# THE PROBLEM:
All that should come back is the lines of the data below from the one containing "ML-r²SCAN gives a (01-12)-oriented" to the one containing "ML-r²SCAN gives the (012)", inclusive, exactly as they stand.

# GIVEN DATA:
========================================================================

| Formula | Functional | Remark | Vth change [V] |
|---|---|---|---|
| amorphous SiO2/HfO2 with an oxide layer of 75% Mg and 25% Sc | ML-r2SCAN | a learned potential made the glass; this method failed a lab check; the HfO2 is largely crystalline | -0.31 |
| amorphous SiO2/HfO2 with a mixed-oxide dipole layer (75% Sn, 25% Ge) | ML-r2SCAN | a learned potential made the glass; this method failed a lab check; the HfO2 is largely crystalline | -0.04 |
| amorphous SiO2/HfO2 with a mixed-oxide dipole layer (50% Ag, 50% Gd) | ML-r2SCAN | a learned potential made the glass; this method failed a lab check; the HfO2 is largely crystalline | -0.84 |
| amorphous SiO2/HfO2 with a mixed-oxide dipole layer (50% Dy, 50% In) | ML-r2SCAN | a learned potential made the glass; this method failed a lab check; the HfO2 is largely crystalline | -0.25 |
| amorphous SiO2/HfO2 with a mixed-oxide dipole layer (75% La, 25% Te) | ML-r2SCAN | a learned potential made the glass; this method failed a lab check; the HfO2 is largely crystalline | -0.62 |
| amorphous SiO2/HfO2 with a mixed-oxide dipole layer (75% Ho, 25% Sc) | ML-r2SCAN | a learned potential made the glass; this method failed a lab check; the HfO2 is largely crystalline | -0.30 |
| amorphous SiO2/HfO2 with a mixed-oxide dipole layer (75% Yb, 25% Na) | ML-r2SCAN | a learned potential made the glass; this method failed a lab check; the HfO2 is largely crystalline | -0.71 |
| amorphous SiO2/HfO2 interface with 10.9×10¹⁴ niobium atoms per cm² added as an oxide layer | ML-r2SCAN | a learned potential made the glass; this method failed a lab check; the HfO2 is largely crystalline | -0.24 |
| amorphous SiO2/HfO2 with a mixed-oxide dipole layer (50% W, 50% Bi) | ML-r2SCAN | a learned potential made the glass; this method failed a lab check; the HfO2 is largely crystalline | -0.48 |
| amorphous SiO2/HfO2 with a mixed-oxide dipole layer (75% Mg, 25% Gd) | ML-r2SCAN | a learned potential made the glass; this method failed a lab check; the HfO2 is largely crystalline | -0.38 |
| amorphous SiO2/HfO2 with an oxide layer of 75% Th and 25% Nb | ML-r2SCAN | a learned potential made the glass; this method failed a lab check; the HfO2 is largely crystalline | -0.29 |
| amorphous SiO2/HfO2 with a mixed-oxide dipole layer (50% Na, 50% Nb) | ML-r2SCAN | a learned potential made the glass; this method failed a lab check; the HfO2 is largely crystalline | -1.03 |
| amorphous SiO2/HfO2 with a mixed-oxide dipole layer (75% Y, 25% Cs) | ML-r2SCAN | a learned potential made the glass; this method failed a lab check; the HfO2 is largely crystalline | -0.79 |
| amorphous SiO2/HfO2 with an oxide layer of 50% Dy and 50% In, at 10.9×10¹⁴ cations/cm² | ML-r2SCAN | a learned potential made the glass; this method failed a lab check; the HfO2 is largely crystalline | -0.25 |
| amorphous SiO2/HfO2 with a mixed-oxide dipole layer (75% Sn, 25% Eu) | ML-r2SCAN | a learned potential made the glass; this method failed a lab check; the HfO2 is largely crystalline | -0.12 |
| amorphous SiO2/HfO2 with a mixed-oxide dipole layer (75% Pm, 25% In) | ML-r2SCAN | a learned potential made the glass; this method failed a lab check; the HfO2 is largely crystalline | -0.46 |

========================================================================

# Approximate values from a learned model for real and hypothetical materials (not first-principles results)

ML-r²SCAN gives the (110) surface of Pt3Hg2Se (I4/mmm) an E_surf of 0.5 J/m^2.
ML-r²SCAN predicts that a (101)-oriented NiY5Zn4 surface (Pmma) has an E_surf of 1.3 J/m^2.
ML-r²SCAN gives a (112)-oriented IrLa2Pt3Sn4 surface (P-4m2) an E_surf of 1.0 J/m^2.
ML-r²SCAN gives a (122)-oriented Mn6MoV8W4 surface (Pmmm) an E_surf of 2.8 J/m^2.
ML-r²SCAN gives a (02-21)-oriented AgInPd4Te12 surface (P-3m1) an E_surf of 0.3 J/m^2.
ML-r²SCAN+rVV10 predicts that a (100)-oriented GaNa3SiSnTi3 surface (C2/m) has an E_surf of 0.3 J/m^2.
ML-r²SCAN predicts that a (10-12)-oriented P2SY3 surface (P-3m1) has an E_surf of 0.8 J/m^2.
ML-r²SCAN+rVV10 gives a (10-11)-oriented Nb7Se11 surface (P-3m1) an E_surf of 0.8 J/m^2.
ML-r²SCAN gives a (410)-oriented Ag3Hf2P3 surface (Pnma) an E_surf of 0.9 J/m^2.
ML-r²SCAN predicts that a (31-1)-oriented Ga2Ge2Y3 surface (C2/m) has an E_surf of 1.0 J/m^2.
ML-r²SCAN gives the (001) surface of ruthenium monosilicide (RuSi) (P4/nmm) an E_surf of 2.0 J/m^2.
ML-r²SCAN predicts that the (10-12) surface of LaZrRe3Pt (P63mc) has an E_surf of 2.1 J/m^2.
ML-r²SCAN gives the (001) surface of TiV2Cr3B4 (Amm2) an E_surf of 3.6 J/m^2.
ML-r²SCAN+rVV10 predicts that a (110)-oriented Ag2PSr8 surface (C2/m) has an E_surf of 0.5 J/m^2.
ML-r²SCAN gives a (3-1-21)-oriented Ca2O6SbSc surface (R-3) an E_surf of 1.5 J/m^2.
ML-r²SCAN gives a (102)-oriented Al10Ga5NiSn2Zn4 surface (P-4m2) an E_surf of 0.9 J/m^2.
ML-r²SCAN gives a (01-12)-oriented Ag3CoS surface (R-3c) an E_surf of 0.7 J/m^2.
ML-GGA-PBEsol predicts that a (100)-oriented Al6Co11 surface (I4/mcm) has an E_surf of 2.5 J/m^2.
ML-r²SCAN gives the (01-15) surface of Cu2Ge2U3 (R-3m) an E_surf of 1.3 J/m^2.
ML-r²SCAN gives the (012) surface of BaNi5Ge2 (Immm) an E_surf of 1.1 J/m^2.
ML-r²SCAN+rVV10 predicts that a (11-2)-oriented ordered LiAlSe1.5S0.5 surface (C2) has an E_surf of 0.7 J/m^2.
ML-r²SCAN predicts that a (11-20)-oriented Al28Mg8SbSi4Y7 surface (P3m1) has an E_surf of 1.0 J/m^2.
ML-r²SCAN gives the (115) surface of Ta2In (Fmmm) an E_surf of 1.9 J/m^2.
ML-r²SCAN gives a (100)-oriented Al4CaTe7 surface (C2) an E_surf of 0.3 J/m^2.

========================================================================

# FINISHED TASK:
ML-r²SCAN gives a (01-12)-oriented Ag3CoS surface (R-3c) an E_surf of 0.7 J/m^2.
ML-GGA-PBEsol predicts that a (100)-oriented Al6Co11 surface (I4/mcm) has an E_surf of 2.5 J/m^2.
ML-r²SCAN gives the (01-15) surface of Cu2Ge2U3 (R-3m) an E_surf of 1.3 J/m^2.
ML-r²SCAN gives the (012) surface of BaNi5Ge2 (Immm) an E_surf of 1.1 J/m^2.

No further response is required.